-- Work to complete --
Scan the lines below for the string "atom" and copy every one that has it.

[Stored data]
#####
Simulation summary

Within harmonic transition-state theory on optB88-vdW//rev-vdW-DF2, the step in which adsorbed Ta(CH3)3Cl2 and adsorbed AlI3 react to give adsorbed Ta(CH3)3Cl and adsorbed AlClI3 on Al-terminated Al3Ta(110) (remark: the same calculation in rev-vdW-DF2 missed its lab check on barriers; an adsorbed state has a lower form, perhaps behind a barrier; no saddle was found on the path; further bonds break past the saddle) is found to have a common logarithm of the rate constant of the forward reaction in s⁻¹ per site, at 200 °C and unit coverages of 8.5, a common logarithm of the rate constant of the forward reaction in s⁻¹ per site, at 300 °C and unit coverages of 9.7 and a common logarithm of the rate constant of the forward reaction in s⁻¹ per site, at 400 °C and unit coverages of 10.5.
the reaction Al(Me-amd)(C2H5)2* → Al(C2H5)2* + Me-amd* on Al-terminated RuAl(100) (Me-amd: N,N'-dimethylacetamidinate) was studied in harmonic transition-state theory on RPBE//rev-vdW-DF2, where its lg(k_fwd/s⁻¹) at 200 °C equals 9.5, its lg(k_fwd/s⁻¹) at 300 °C equals 10.2, its lg(k_fwd/s⁻¹) at 400 °C equals 10.7, its lg(k_rev/s⁻¹) at 300 °C, site-normalised, unit coverages equals 4.7 and its log10 of the reaction probability per incident gas molecule at 300 °C equals -13.0.
Within harmonic transition-state theory on RPBE//rev-vdW-DF2, the reaction Al(N(CH3)2)I* → AlI* + N(CH3)2* on Al-terminated θ-CuAl2(001) is found to have a lg(k_fwd/s⁻¹) at 200 °C of 3.8, a lg(k_fwd/s⁻¹) at 300 °C of 5.6, a lg(k_fwd/s⁻¹) at 400 °C of 6.8 and a lg(k_rev/s⁻¹) at 300 °C, site-normalised, unit coverages of 10.0.
surface decomposition of SiI2* to SiI* + I* on the Si termination of TiSi2(111) in the C54 phase was studied in harmonic transition-state theory on optB88-vdW//rev-vdW-DF2 (remark: the same calculation in rev-vdW-DF2 missed its lab check on barriers), where its lg(k_fwd/s⁻¹) at 200 °C equals 8.5, its lg(k_fwd/s⁻¹) at 300 °C equals 9.2, its lg(k_fwd/s⁻¹) at 400 °C equals 9.7, its lg(k_rev/s⁻¹) at 300 °C, site-normalised, unit coverages equals 8.8 and its log10 of the reaction probability per incident gas molecule at 300 °C equals 0.0.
Q: What does DFT-PBEsol give for germanium replacing gallium (Ge_Ga) (site 1 of 2) in InGa2Al3As6 (space group P1) (1 in 4)?
A: The lattice constant a is 4.079 Å, the lattice constant b is 7.063 Å, the lattice constant c is 10.76 Å, the mean distance from the doped site to its 4 nearest neighbours is 2.532 Å and the change in volume per atom is 1.085 %.

Q: What does DFT-PBE give for a neutral Mg-on-Zn antisite in MgZnO2 (space group R-3m) (32-atom cell, from the pure elements)?
A: The formation energy is -2.91 eV.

With G0W0 from r²SCAN (with r²SCAN's spin-orbit coupling added), we obtain for InSbSe (space group Pnma) a calculated spin-orbit-corrected G0W0 minimum direct gap of 1.53 eV and a calculated energy difference between the lowest direct and fundamental quasiparticle gaps (G₀W₀ including spin–orbit coupling) of 0.16 eV.
Calculations on Gd<sub>2</sub>Co<sub>7</sub>B<sub>3</sub>(10-12) (space group P6/mmm) with DFT (r2SCAN) yield a surface energy σ of 2.18 J/m^2.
#####
-- Output of the task --
A: The lattice constant a is 4.079 Å, the lattice constant b is 7.063 Å, the lattice constant c is 10.76 Å, the mean distance from the doped site to its 4 nearest neighbours is 2.532 Å and the change in volume per atom is 1.085 %.
Q: What does DFT-PBE give for a neutral Mg-on-Zn antisite in MgZnO2 (space group R-3m) (32-atom cell, from the pure elements)?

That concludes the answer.